Work to be completed: This task calls for the complete listing below, reproduced exactly.

Given data:
****************

DFT results

- Co<sub>2</sub>Pt (Cmcm, no. 63), -3.6% [100] uniaxial strain: LDA (remark: doubtful) magnetocrystalline anisotropy per atom (positive favours an easy axis over an easy plane) 0.347 meV per atom, uniaxial magnetocrystalline anisotropy constant K<sub>u</sub> (positive for easy axis) 4.766 MJ/m³
- Ti<sub>3</sub>MoRu<sub>3</sub>Co (P4mm, no. 99): LDA (remark: doubtful) magnetocrystalline anisotropy per atom (positive favours an easy axis over an easy plane) -0.002 meV per atom, uniaxial magnetocrystalline anisotropy constant K<sub>u</sub> (positive for easy axis) -0.022 MJ/m³, atomic orbital magnetic moment (most magnetic element) 0.034 Bohr magnetons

****************

Solution to the exercise:
DFT results

- Co<sub>2</sub>Pt (Cmcm, no. 63), -3.6% [100] uniaxial strain: LDA (remark: doubtful) magnetocrystalline anisotropy per atom (positive favours an easy axis over an easy plane) 0.347 meV per atom, uniaxial magnetocrystalline anisotropy constant K<sub>u</sub> (positive for easy axis) 4.766 MJ/m³
- Ti<sub>3</sub>MoRu<sub>3</sub>Co (P4mm, no. 99): LDA (remark: doubtful) magnetocrystalline anisotropy per atom (positive favours an easy axis over an easy plane) -0.002 meV per atom, uniaxial magnetocrystalline anisotropy constant K<sub>u</sub> (positive for easy axis) -0.022 MJ/m³, atomic orbital magnetic moment (most magnetic element) 0.034 Bohr magnetons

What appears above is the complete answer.